● **WHAT TO DO**: The data below is to be copied exactly, line by line.

● **TASK INPUTS**:
DFT results

| Formula | Symmetry | Case | Method | Remark | Result |
|---|---|---|---|---|---|
| rhombohedral WNbS₄ | R3m, #160 | iron-for-niobium substitution, 1-in-4 replacement | vdW-DF-cx | doubtful | average DOS within approximately ±0.4 eV of the Fermi level 0.143 states/eV per atom |
| Sb3GaSeS3Te2 | Cm | sheet, 1 layer | r2SCAN+D4 | doubtful | E_vac − E_CBM 5.1 eV |
| tetragonal WMoO₆ | P4mm, #99 | vanadium-for-tungsten substitution, 1-in-4 replacement | PBEsol | - | lattice constant a 5.273 angstrom; unit cell dimension c 3.986 angstrom; average bond length at the dopant site (5 nearest neighbors) 1.821 angstrom; relative change in mean atomic volume -0.612 % |
| trigonal AlGa₅N₃P₃ | P3m1, #156 | carbon-for-nitrogen substitution (next to 3 Al and 1 Ga), 1-in-9 replacement | PBEsol | doubtful | substitutional energy 2.1 eV |
| zinc-blende SiGe | F-43m | - | GFN1-xTB (tight binding) | - | volume per atom 23 Å3/atom |
| europium monoxide | - | film with its surfaces parallel to the (110) planes, ~9 Å thick, outermost Eu replaced by Y | r2SCAN | - | net magnetic moment μ 2.3 Bohr magnetons per atom |
| trigonal Y₃GaN₄ | P3m1, #156 | neutral nitrogen vacancy (site 3 of 4), 32-atom supercell | PBE | - | average outward displacement of the defect's nearest neighbors 0.067 angstrom; max. displacement of host atoms 0.121 angstrom |
| orthorhombic Ga₃As₂Sb | Imm2, #44 | (100) face, thickness t = 8.2 Å | PBEsol | - | ionization potential 4.8 eV |
| orthorhombic Al₄Ti | Immm, #71 | (001) face, thickness t = 14.0 Å | PBE | - | workfunction 4.6 eV |
| rhombohedral B₄N₃P | R3̄m, #166 | two-dimensional crystal, 3-layer slab | LDA | doubtful | ionization potential 6.1 eV |
| orthorhombic Ti₄ZrN₅ | Immm, #71 | - | revTPSS | - | average DOS within approximately ±0.4 eV of the Fermi level 0.416 states/eV per atom |
| orthorhombic titanium monosilicide | Cmmm, #65 | (100) face, thickness t = 5.4 Å | MACE-MPA-0 (machine-learned potential) | - | surface energy 1.7 J/m² |
| Sn2Si4C5Ge | P3m1 | - | MACE-MPA-0 (machine-learned potential) | - | isotropic shear modulus μ (Hill approximation) 72.37 GPa; Young's modulus E in the Hill approximation 185.3 GPa; elastic constant C11 221.1 GPa; elastic constant C12 77.11 GPa; elastic constant C13 95.24 GPa; elastic constant C33 308.0 GPa |
| cubic AgNaO | F4̄3m, #216 | (110) face, thickness t = 4.0 Å | RPBE | - | E_vac − E_CBM 3.8 eV |
| MnP-type nickel monosilicide | - | (001) face, thickness t = 11.0 Å | RPBE | - | average DOS within approximately ±0.2 eV of the Fermi level 0.375 states/eV per atom |
| Ni2AsI | - | (11-20) film, about 8 Å thick (on the ordered crystal's own axes) | PBE | - | average DOS within approximately ±0.2 eV of the Fermi level 0.626 states/eV per atom |
| orthorhombic VTi₂C₃ | Immm, #71 | - | GFN1-xTB (tight binding) | - | isotropic shear modulus μ (Hill approximation) 128.5 GPa; Young's modulus E in the Hill approximation 330.9 GPa; maximum phonon frequency at Γ (simulation cell) 592.9 1/cm; energy of mixing ΔE_mix (reference states: TiC and VC, both in space group Fm3̄m) -132.0 meV atom⁻¹; VRH Poisson's ratio 0.287; longitudinal wave speed cL in a polycrystal 8.861 km/s |
| Au2InSb | P21/m | (100) surface, 11.2 Å film | PBE | - | average distance from each atom to its closest neighbor 2.820 angstrom; film thickness measured between the outermost atomic centers 9.364 angstrom; shortest interatomic distance d_min 2.733 angstrom |
| orthorhombic mercuric sulfate | Pmn2₁, #31 | (100) face, thickness t = 16.4 Å | PBEsol | - | E_vac − E_CBM 6.1 eV |
| FeSi-type BeAu | - | (001) face, thickness t = 7.0 Å | PBEsol | - | surface energy 1.3 J/m² |
| hexagonal boron nitride | P6̄m2, #187 | two-dimensional crystal, 4-layer slab | PBE0@PBE | doubtful | ionization potential 7.1 eV |
| HfGeSi4N8 | Pm | - | PBEsol | - | electron band mass 0.57 m₀ |
| monoclinic NiPtTi₂Si₂ | P2₁/m, #11 | - | MACE-MPA-0 (machine-learned potential) | - | bulk modulus 179 GPa |
| Co3Ni2Si10 | C2/m | - | PBEsol | - | average DOS within approximately ±0.4 eV of the Fermi level 0.221 states/eV per atom |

● **COMPLETED EXERCISE**:
DFT results

| Formula | Symmetry | Case | Method | Remark | Result |
|---|---|---|---|---|---|
| rhombohedral WNbS₄ | R3m, #160 | iron-for-niobium substitution, 1-in-4 replacement | vdW-DF-cx | doubtful | average DOS within approximately ±0.4 eV of the Fermi level 0.143 states/eV per atom |
| Sb3GaSeS3Te2 | Cm | sheet, 1 layer | r2SCAN+D4 | doubtful | E_vac − E_CBM 5.1 eV |
| tetragonal WMoO₆ | P4mm, #99 | vanadium-for-tungsten substitution, 1-in-4 replacement | PBEsol | - | lattice constant a 5.273 angstrom; unit cell dimension c 3.986 angstrom; average bond length at the dopant site (5 nearest neighbors) 1.821 angstrom; relative change in mean atomic volume -0.612 % |
| trigonal AlGa₅N₃P₃ | P3m1, #156 | carbon-for-nitrogen substitution (next to 3 Al and 1 Ga), 1-in-9 replacement | PBEsol | doubtful | substitutional energy 2.1 eV |
| zinc-blende SiGe | F-43m | - | GFN1-xTB (tight binding) | - | volume per atom 23 Å3/atom |
| europium monoxide | - | film with its surfaces parallel to the (110) planes, ~9 Å thick, outermost Eu replaced by Y | r2SCAN | - | net magnetic moment μ 2.3 Bohr magnetons per atom |
| trigonal Y₃GaN₄ | P3m1, #156 | neutral nitrogen vacancy (site 3 of 4), 32-atom supercell | PBE | - | average outward displacement of the defect's nearest neighbors 0.067 angstrom; max. displacement of host atoms 0.121 angstrom |
| orthorhombic Ga₃As₂Sb | Imm2, #44 | (100) face, thickness t = 8.2 Å | PBEsol | - | ionization potential 4.8 eV |
| orthorhombic Al₄Ti | Immm, #71 | (001) face, thickness t = 14.0 Å | PBE | - | workfunction 4.6 eV |
| rhombohedral B₄N₃P | R3̄m, #166 | two-dimensional crystal, 3-layer slab | LDA | doubtful | ionization potential 6.1 eV |
| orthorhombic Ti₄ZrN₅ | Immm, #71 | - | revTPSS | - | average DOS within approximately ±0.4 eV of the Fermi level 0.416 states/eV per atom |
| orthorhombic titanium monosilicide | Cmmm, #65 | (100) face, thickness t = 5.4 Å | MACE-MPA-0 (machine-learned potential) | - | surface energy 1.7 J/m² |
| Sn2Si4C5Ge | P3m1 | - | MACE-MPA-0 (machine-learned potential) | - | isotropic shear modulus μ (Hill approximation) 72.37 GPa; Young's modulus E in the Hill approximation 185.3 GPa; elastic constant C11 221.1 GPa; elastic constant C12 77.11 GPa; elastic constant C13 95.24 GPa; elastic constant C33 308.0 GPa |
| cubic AgNaO | F4̄3m, #216 | (110) face, thickness t = 4.0 Å | RPBE | - | E_vac − E_CBM 3.8 eV |
| MnP-type nickel monosilicide | - | (001) face, thickness t = 11.0 Å | RPBE | - | average DOS within approximately ±0.2 eV of the Fermi level 0.375 states/eV per atom |
| Ni2AsI | - | (11-20) film, about 8 Å thick (on the ordered crystal's own axes) | PBE | - | average DOS within approximately ±0.2 eV of the Fermi level 0.626 states/eV per atom |
| orthorhombic VTi₂C₃ | Immm, #71 | - | GFN1-xTB (tight binding) | - | isotropic shear modulus μ (Hill approximation) 128.5 GPa; Young's modulus E in the Hill approximation 330.9 GPa; maximum phonon frequency at Γ (simulation cell) 592.9 1/cm; energy of mixing ΔE_mix (reference states: TiC and VC, both in space group Fm3̄m) -132.0 meV atom⁻¹; VRH Poisson's ratio 0.287; longitudinal wave speed cL in a polycrystal 8.861 km/s |
| Au2InSb | P21/m | (100) surface, 11.2 Å film | PBE | - | average distance from each atom to its closest neighbor 2.820 angstrom; film thickness measured between the outermost atomic centers 9.364 angstrom; shortest interatomic distance d_min 2.733 angstrom |
| orthorhombic mercuric sulfate | Pmn2₁, #31 | (100) face, thickness t = 16.4 Å | PBEsol | - | E_vac − E_CBM 6.1 eV |
| FeSi-type BeAu | - | (001) face, thickness t = 7.0 Å | PBEsol | - | surface energy 1.3 J/m² |
| hexagonal boron nitride | P6̄m2, #187 | two-dimensional crystal, 4-layer slab | PBE0@PBE | doubtful | ionization potential 7.1 eV |
| HfGeSi4N8 | Pm | - | PBEsol | - | electron band mass 0.57 m₀ |
| monoclinic NiPtTi₂Si₂ | P2₁/m, #11 | - | MACE-MPA-0 (machine-learned potential) | - | bulk modulus 179 GPa |
| Co3Ni2Si10 | C2/m | - | PBEsol | - | average DOS within approximately ±0.4 eV of the Fermi level 0.221 states/eV per atom |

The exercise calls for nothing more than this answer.